→ Directions:
Restate word for word the entries below, starting with the line with "Cd3MgSe3Te (P3m1); r2SCAN-L;" and continuing through the line with "YLa (P-3m1); HSE; incompressibility 31 GPa". Include both of those lines and no others.

→ Task data:

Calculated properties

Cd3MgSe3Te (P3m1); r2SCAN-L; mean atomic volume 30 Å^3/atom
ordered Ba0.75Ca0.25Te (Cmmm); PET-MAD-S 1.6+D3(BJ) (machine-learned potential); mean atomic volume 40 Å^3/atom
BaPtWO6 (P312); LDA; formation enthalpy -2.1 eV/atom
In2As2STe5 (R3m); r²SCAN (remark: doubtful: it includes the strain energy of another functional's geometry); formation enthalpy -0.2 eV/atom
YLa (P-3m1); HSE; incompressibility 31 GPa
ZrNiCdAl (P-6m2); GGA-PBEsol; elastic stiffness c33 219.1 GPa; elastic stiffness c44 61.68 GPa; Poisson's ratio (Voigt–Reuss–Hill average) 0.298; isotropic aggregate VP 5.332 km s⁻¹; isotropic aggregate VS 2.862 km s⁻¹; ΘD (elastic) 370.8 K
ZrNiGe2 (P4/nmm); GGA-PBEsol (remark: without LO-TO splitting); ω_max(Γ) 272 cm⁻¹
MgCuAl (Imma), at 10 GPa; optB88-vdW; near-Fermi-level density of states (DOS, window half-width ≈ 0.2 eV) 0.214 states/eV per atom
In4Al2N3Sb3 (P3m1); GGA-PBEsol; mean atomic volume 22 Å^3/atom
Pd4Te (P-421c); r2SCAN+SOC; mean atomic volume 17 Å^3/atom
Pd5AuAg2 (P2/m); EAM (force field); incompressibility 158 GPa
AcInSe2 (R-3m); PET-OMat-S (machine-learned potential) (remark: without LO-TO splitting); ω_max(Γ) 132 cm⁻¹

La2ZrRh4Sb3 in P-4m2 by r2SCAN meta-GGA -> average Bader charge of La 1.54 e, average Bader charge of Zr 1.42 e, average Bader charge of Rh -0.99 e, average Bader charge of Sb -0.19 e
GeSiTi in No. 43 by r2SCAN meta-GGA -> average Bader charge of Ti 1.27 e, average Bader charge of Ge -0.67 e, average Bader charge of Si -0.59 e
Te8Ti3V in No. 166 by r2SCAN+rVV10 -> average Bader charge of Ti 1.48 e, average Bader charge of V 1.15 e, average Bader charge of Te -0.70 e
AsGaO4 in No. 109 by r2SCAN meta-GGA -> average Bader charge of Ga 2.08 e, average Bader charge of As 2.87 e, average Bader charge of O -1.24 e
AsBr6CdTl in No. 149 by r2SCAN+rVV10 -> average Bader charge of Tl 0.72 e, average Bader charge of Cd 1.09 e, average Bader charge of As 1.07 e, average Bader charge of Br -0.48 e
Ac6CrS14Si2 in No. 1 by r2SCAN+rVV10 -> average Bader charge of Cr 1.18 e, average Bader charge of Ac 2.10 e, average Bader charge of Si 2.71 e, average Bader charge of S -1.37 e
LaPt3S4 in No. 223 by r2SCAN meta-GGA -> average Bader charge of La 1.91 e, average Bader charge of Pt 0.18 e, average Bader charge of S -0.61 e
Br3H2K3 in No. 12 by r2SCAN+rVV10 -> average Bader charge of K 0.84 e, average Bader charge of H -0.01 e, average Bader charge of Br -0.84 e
...
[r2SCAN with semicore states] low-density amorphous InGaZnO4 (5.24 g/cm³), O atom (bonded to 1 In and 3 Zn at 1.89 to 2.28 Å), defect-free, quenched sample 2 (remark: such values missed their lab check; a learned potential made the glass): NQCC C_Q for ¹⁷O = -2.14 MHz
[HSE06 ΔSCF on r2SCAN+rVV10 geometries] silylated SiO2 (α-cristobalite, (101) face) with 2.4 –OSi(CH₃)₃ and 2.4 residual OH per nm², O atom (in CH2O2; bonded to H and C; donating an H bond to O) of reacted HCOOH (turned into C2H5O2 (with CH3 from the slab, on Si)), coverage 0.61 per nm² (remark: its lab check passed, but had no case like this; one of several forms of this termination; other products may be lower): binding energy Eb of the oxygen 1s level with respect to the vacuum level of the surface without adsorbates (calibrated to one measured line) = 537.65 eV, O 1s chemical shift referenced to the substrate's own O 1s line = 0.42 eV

→ Task answer:
Cd3MgSe3Te (P3m1); r2SCAN-L; mean atomic volume 30 Å^3/atom
ordered Ba0.75Ca0.25Te (Cmmm); PET-MAD-S 1.6+D3(BJ) (machine-learned potential); mean atomic volume 40 Å^3/atom
BaPtWO6 (P312); LDA; formation enthalpy -2.1 eV/atom
In2As2STe5 (R3m); r²SCAN (remark: doubtful: it includes the strain energy of another functional's geometry); formation enthalpy -0.2 eV/atom
YLa (P-3m1); HSE; incompressibility 31 GPa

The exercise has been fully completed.